The full set of entries should be repeated without a single change.

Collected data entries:
- - - - - - -
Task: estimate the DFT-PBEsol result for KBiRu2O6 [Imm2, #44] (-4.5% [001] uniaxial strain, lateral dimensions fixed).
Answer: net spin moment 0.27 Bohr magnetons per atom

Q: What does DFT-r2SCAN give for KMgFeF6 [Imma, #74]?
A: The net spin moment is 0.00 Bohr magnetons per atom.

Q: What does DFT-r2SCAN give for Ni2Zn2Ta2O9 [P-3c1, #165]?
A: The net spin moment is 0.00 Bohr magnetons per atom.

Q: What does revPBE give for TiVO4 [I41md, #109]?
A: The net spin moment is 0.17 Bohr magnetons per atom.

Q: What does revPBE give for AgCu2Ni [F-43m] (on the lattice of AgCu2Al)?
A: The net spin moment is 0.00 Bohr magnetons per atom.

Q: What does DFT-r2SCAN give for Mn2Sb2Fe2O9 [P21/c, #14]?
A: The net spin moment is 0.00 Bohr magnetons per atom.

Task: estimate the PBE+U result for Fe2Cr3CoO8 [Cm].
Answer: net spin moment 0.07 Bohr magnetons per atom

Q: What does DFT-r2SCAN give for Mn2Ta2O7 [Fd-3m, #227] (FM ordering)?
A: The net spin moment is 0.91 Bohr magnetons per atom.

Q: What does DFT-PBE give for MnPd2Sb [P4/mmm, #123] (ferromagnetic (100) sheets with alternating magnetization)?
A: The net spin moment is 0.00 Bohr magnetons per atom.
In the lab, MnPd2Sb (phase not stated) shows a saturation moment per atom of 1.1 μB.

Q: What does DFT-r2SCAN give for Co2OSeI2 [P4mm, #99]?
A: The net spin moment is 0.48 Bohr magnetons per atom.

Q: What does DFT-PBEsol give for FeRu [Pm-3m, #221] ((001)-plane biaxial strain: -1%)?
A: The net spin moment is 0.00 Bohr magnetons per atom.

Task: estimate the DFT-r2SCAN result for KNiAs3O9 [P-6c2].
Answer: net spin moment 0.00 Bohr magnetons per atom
- - - - - - -
Solution:
Task: estimate the DFT-PBEsol result for KBiRu2O6 [Imm2, #44] (-4.5% [001] uniaxial strain, lateral dimensions fixed).
Answer: net spin moment 0.27 Bohr magnetons per atom

Q: What does DFT-r2SCAN give for KMgFeF6 [Imma, #74]?
A: The net spin moment is 0.00 Bohr magnetons per atom.

Q: What does DFT-r2SCAN give for Ni2Zn2Ta2O9 [P-3c1, #165]?
A: The net spin moment is 0.00 Bohr magnetons per atom.

Q: What does revPBE give for TiVO4 [I41md, #109]?
A: The net spin moment is 0.17 Bohr magnetons per atom.

Q: What does revPBE give for AgCu2Ni [F-43m] (on the lattice of AgCu2Al)?
A: The net spin moment is 0.00 Bohr magnetons per atom.

Q: What does DFT-r2SCAN give for Mn2Sb2Fe2O9 [P21/c, #14]?
A: The net spin moment is 0.00 Bohr magnetons per atom.

Task: estimate the PBE+U result for Fe2Cr3CoO8 [Cm].
Answer: net spin moment 0.07 Bohr magnetons per atom

Q: What does DFT-r2SCAN give for Mn2Ta2O7 [Fd-3m, #227] (FM ordering)?
A: The net spin moment is 0.91 Bohr magnetons per atom.

Q: What does DFT-PBE give for MnPd2Sb [P4/mmm, #123] (ferromagnetic (100) sheets with alternating magnetization)?
A: The net spin moment is 0.00 Bohr magnetons per atom.
In the lab, MnPd2Sb (phase not stated) shows a saturation moment per atom of 1.1 μB.

Q: What does DFT-r2SCAN give for Co2OSeI2 [P4mm, #99]?
A: The net spin moment is 0.48 Bohr magnetons per atom.

Q: What does DFT-PBEsol give for FeRu [Pm-3m, #221] ((001)-plane biaxial strain: -1%)?
A: The net spin moment is 0.00 Bohr magnetons per atom.

Task: estimate the DFT-r2SCAN result for KNiAs3O9 [P-6c2].
Answer: net spin moment 0.00 Bohr magnetons per atom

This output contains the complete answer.